_Your objective:_ Restate, word for word, every line of the data.

Saved entries
Within r²SCAN, Cd4ZnS4Te (space group C2) is found to have a cell parameter a of 5.920 Å, a cell parameter along the b axis of 29.54 Å, a unit cell dimension c of 4.186 Å, a density of 4.945 g/cm^3, a mean NN distance of 2.529 Å and an average nearest-neighbor distance around S (CN = 4) of 2.514 Å.
Within r²SCAN, a titanium-on-vanadium substitution (site 3 of 3) in Al2V3HfC2 (space group P3m1) (1 in every 12 substituted) is found to have a cell parameter a of 2.988 Å, a unit cell dimension c of 13.52 Å, an average distance from the dopant site to its 3 nearest neighbors of 2.094 Å and a volumetric strain based on volume per atom of 0.830 %.
A hafnium-on-titanium substitution (site 1 of 8) in TaTi2 (space group P2_1/m) (1 in every 32 substituted) was studied in r²SCAN (remark: doubtful: the cells may differ in a second way, such as a distortion that only some of them made, so their differences needn't come from the stated change), where its cell parameter a equals 8.469 Å, its cell parameter along the b axis equals 4.538 Å, its unit cell dimension c equals 11.55 Å, its average distance from the dopant site to its 14 nearest neighbors equals 3.064 Å and its volumetric strain based on volume per atom equals 0.437 %.
Within r²SCAN, Al5Cu (space group P-3m1) is found to have a cell parameter a of 2.806 Å and a unit cell dimension c of 13.25 Å.
Within r²SCAN, Zn6CoIr (space group Pmm2) is found to have a cell parameter a of 4.215 Å, a cell parameter along the b axis of 5.229 Å and a unit cell dimension c of 4.752 Å.
A hafnium-on-yttrium substitution in delafossite CuYO2 (space group R-3m) (1 in every 7 substituted) was studied in r²SCAN, where its cell parameter a equals 3.509 Å, its unit cell dimension c equals 16.90 Å, its average distance from the dopant site to its 6 nearest neighbors equals 2.112 Å and its volumetric strain based on volume per atom equals -1.905 %.
Within r²SCAN, Ga6Zr9HfO2 (space group Amm2) (small pair separation) is found to have a cell parameter a of 11.40 Å, a cell parameter along the b axis of 13.91 Å, a unit cell dimension c of 8.029 Å and a shortest Hf···Hf pair distance d_min of 3.263 Å.
Within r²SCAN+D3(BJ), ZrHf3S7Se (space group Pm) is found to have a cell parameter a of 6.333 Å, a cell parameter along the b axis of 3.659 Å and a unit cell dimension c of 11.85 Å.
In experiments on UB2 (P6/mmm), a = 3.136, c = 3.988 Å (AlB2 type) and the density is 12.7 g/cm³ (298 K). Within r²SCAN, AlB2-type uranium diboride is found to have a cell parameter a of 3.077 Å, a unit cell dimension c of 4.022 Å, a density of 13.07 g/cm^3, a mean NN distance of 2.079 Å and a minimum interatomic distance of 1.777 Å.
A silicon-on-nickel substitution in rhombohedral NiLaO3 (1 in every 8 substituted) was studied in r²SCAN, where its cell parameter a equals 5.452 Å, its unit cell dimension c equals 13.08 Å, its average distance from the dopant site to its 6 nearest neighbors equals 1.801 Å and its volumetric strain based on volume per atom equals 0.919 %.
Experimentally, Sr2SnO4 (I4/mmm) has a = 4.037, c = 12.53 Å (K2MgF4 type). Ruddlesden-Popper distrontium stannate (space group I4/mmm) was studied in HSE, where its cell parameter a equals 4.059 Å, its unit cell dimension c equals 12.61 Å, its density equals 5.720 g/cm^3, its mean NN distance equals 2.144 Å and its average nearest-neighbor distance around Sr (CN = 9) equals 2.765 Å.
Within r²SCAN, In5NP4 (space group I-4) is found to have a cell parameter a of 9.028 Å and a unit cell dimension c of 5.721 Å.
Ni substituting for Al in LaGa6Al (space group P4/mmm) (1 in 4) was studied in r²SCAN, where its cell parameter a equals 4.569 Å, its unit cell dimension c equals 7.472 Å, its average distance from the dopant site to its 8 nearest neighbors equals 2.474 Å and its volumetric strain based on volume per atom equals -2.344 %.
Within r²SCAN, a cadmium-on-calcium substitution in CoFeCaC2 (space group I-4m2) (1 in every 5 substituted) is found to have a cell parameter a of 3.404 Å, a unit cell dimension c of 9.835 Å, an average distance from the dopant site to its 22 nearest neighbors of 3.051 Å and a volumetric strain based on volume per atom of -0.910 %.
Within r²SCAN, AlGaBAs3 (space group Imm2) is found to have a cell parameter a of 3.768 Å, a cell parameter along the b axis of 3.784 Å and a unit cell dimension c of 16.51 Å.
Cu3MoTi4 (space group P4/mmm) was studied in r²SCAN, where its cell parameter a equals 3.136 Å and its unit cell dimension c equals 12.01 Å.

_Task output:_
Within r²SCAN, Cd4ZnS4Te (space group C2) is found to have a cell parameter a of 5.920 Å, a cell parameter along the b axis of 29.54 Å, a unit cell dimension c of 4.186 Å, a density of 4.945 g/cm^3, a mean NN distance of 2.529 Å and an average nearest-neighbor distance around S (CN = 4) of 2.514 Å.
Within r²SCAN, a titanium-on-vanadium substitution (site 3 of 3) in Al2V3HfC2 (space group P3m1) (1 in every 12 substituted) is found to have a cell parameter a of 2.988 Å, a unit cell dimension c of 13.52 Å, an average distance from the dopant site to its 3 nearest neighbors of 2.094 Å and a volumetric strain based on volume per atom of 0.830 %.
A hafnium-on-titanium substitution (site 1 of 8) in TaTi2 (space group P2_1/m) (1 in every 32 substituted) was studied in r²SCAN (remark: doubtful: the cells may differ in a second way, such as a distortion that only some of them made, so their differences needn't come from the stated change), where its cell parameter a equals 8.469 Å, its cell parameter along the b axis equals 4.538 Å, its unit cell dimension c equals 11.55 Å, its average distance from the dopant site to its 14 nearest neighbors equals 3.064 Å and its volumetric strain based on volume per atom equals 0.437 %.
Within r²SCAN, Al5Cu (space group P-3m1) is found to have a cell parameter a of 2.806 Å and a unit cell dimension c of 13.25 Å.
Within r²SCAN, Zn6CoIr (space group Pmm2) is found to have a cell parameter a of 4.215 Å, a cell parameter along the b axis of 5.229 Å and a unit cell dimension c of 4.752 Å.
A hafnium-on-yttrium substitution in delafossite CuYO2 (space group R-3m) (1 in every 7 substituted) was studied in r²SCAN, where its cell parameter a equals 3.509 Å, its unit cell dimension c equals 16.90 Å, its average distance from the dopant site to its 6 nearest neighbors equals 2.112 Å and its volumetric strain based on volume per atom equals -1.905 %.
Within r²SCAN, Ga6Zr9HfO2 (space group Amm2) (small pair separation) is found to have a cell parameter a of 11.40 Å, a cell parameter along the b axis of 13.91 Å, a unit cell dimension c of 8.029 Å and a shortest Hf···Hf pair distance d_min of 3.263 Å.
Within r²SCAN+D3(BJ), ZrHf3S7Se (space group Pm) is found to have a cell parameter a of 6.333 Å, a cell parameter along the b axis of 3.659 Å and a unit cell dimension c of 11.85 Å.
In experiments on UB2 (P6/mmm), a = 3.136, c = 3.988 Å (AlB2 type) and the density is 12.7 g/cm³ (298 K). Within r²SCAN, AlB2-type uranium diboride is found to have a cell parameter a of 3.077 Å, a unit cell dimension c of 4.022 Å, a density of 13.07 g/cm^3, a mean NN distance of 2.079 Å and a minimum interatomic distance of 1.777 Å.
A silicon-on-nickel substitution in rhombohedral NiLaO3 (1 in every 8 substituted) was studied in r²SCAN, where its cell parameter a equals 5.452 Å, its unit cell dimension c equals 13.08 Å, its average distance from the dopant site to its 6 nearest neighbors equals 1.801 Å and its volumetric strain based on volume per atom equals 0.919 %.
Experimentally, Sr2SnO4 (I4/mmm) has a = 4.037, c = 12.53 Å (K2MgF4 type). Ruddlesden-Popper distrontium stannate (space group I4/mmm) was studied in HSE, where its cell parameter a equals 4.059 Å, its unit cell dimension c equals 12.61 Å, its density equals 5.720 g/cm^3, its mean NN distance equals 2.144 Å and its average nearest-neighbor distance around Sr (CN = 9) equals 2.765 Å.
Within r²SCAN, In5NP4 (space group I-4) is found to have a cell parameter a of 9.028 Å and a unit cell dimension c of 5.721 Å.
Ni substituting for Al in LaGa6Al (space group P4/mmm) (1 in 4) was studied in r²SCAN, where its cell parameter a equals 4.569 Å, its unit cell dimension c equals 7.472 Å, its average distance from the dopant site to its 8 nearest neighbors equals 2.474 Å and its volumetric strain based on volume per atom equals -2.344 %.
Within r²SCAN, a cadmium-on-calcium substitution in CoFeCaC2 (space group I-4m2) (1 in every 5 substituted) is found to have a cell parameter a of 3.404 Å, a unit cell dimension c of 9.835 Å, an average distance from the dopant site to its 22 nearest neighbors of 3.051 Å and a volumetric strain based on volume per atom of -0.910 %.
Within r²SCAN, AlGaBAs3 (space group Imm2) is found to have a cell parameter a of 3.768 Å, a cell parameter along the b axis of 3.784 Å and a unit cell dimension c of 16.51 Å.
Cu3MoTi4 (space group P4/mmm) was studied in r²SCAN, where its cell parameter a equals 3.136 Å and its unit cell dimension c equals 12.01 Å.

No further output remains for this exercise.